> _What needs to be done_: Your answer should be only the lines below from the one with "A: The quadrupole" to the one with "Q: What does r²SCAN give for tetragonal Hf₂Co₂PdAl₅", repeated exactly, ends included.

· · ·

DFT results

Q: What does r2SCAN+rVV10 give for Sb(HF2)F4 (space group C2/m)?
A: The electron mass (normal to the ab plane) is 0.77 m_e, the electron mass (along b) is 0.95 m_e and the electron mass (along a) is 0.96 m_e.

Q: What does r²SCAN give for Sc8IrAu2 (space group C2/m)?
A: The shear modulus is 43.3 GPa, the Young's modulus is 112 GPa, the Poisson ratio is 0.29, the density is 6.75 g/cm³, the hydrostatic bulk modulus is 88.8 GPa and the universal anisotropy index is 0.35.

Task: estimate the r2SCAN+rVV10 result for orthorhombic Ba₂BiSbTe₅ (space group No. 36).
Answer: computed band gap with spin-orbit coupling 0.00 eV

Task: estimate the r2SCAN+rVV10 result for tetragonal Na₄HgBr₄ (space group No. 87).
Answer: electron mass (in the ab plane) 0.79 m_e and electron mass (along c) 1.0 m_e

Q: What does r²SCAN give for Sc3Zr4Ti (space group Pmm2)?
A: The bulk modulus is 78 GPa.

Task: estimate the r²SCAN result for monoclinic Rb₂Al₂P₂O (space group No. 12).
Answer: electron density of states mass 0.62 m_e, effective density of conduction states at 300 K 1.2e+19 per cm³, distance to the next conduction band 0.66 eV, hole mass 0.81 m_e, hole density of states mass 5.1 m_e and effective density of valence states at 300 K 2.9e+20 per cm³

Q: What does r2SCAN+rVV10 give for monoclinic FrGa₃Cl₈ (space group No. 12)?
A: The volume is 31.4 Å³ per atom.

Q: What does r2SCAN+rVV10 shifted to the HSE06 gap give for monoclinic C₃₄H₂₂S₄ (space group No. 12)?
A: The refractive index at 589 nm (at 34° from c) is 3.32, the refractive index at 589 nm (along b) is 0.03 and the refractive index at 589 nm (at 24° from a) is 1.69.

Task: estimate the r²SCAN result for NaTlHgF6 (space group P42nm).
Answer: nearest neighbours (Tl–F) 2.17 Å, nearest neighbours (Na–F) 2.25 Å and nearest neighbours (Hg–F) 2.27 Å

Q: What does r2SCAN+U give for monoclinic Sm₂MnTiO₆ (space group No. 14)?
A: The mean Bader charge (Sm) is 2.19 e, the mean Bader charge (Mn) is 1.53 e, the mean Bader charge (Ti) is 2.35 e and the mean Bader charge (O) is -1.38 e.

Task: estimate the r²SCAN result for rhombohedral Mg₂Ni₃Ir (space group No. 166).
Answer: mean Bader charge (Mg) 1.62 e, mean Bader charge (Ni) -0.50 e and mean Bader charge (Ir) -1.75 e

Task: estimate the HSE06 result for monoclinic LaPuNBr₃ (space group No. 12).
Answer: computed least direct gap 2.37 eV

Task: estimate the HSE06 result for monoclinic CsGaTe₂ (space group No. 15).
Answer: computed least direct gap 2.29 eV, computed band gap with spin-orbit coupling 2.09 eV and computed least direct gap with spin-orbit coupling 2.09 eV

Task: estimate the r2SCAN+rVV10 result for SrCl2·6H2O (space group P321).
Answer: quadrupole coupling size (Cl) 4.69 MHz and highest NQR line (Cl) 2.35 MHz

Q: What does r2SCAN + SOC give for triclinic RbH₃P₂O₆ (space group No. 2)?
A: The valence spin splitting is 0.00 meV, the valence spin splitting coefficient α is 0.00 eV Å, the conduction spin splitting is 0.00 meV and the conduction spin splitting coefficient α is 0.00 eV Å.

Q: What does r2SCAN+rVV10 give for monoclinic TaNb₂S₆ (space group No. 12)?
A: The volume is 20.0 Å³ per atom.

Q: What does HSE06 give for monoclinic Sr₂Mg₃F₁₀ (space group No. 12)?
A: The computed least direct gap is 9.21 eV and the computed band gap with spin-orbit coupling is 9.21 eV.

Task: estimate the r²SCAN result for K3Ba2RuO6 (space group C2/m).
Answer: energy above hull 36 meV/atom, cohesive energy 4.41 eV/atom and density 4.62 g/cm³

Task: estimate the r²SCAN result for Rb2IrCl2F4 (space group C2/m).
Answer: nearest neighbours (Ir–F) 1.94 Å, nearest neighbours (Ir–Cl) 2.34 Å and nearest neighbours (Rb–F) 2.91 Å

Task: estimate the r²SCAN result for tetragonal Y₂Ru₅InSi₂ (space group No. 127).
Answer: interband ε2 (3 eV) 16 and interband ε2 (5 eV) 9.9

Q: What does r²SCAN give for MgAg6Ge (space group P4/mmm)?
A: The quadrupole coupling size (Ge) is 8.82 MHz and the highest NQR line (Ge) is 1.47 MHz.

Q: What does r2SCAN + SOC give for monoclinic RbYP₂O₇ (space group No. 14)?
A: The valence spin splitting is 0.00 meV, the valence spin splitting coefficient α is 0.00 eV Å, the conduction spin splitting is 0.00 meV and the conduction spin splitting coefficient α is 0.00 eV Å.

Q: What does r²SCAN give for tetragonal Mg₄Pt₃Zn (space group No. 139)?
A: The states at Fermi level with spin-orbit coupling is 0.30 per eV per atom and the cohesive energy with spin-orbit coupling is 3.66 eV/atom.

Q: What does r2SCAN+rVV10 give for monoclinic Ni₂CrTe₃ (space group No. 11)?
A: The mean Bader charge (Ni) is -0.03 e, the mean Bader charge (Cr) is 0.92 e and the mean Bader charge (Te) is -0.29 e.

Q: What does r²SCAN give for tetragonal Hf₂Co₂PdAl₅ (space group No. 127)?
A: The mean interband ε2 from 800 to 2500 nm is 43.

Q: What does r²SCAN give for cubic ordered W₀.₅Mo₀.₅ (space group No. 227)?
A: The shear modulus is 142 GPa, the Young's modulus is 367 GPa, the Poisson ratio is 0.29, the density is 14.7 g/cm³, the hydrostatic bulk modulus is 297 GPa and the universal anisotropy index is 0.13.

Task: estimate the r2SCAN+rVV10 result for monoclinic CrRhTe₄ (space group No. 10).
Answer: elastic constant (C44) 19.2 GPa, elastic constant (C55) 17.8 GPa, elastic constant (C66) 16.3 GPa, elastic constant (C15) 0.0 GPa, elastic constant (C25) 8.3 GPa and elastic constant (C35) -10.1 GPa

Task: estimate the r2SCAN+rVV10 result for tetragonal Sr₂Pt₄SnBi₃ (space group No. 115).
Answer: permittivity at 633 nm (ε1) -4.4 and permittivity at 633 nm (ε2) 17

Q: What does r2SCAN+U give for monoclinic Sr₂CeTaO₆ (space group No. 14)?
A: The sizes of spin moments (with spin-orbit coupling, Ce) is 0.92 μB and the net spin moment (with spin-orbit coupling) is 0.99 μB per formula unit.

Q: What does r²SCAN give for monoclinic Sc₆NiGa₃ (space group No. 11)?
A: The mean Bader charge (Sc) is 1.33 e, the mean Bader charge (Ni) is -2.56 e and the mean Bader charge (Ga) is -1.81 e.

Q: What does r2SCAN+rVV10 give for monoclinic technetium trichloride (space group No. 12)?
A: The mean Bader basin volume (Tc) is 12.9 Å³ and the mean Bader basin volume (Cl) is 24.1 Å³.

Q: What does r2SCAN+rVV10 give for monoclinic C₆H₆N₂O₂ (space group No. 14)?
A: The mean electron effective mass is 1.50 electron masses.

· · ·

> _Solved problem_:
A: The quadrupole coupling size (Ge) is 8.82 MHz and the highest NQR line (Ge) is 1.47 MHz.

Q: What does r2SCAN + SOC give for monoclinic RbYP₂O₇ (space group No. 14)?
A: The valence spin splitting is 0.00 meV, the valence spin splitting coefficient α is 0.00 eV Å, the conduction spin splitting is 0.00 meV and the conduction spin splitting coefficient α is 0.00 eV Å.

Q: What does r²SCAN give for tetragonal Mg₄Pt₃Zn (space group No. 139)?
A: The states at Fermi level with spin-orbit coupling is 0.30 per eV per atom and the cohesive energy with spin-orbit coupling is 3.66 eV/atom.

Q: What does r2SCAN+rVV10 give for monoclinic Ni₂CrTe₃ (space group No. 11)?
A: The mean Bader charge (Ni) is -0.03 e, the mean Bader charge (Cr) is 0.92 e and the mean Bader charge (Te) is -0.29 e.

Q: What does r²SCAN give for tetragonal Hf₂Co₂PdAl₅ (space group No. 127)?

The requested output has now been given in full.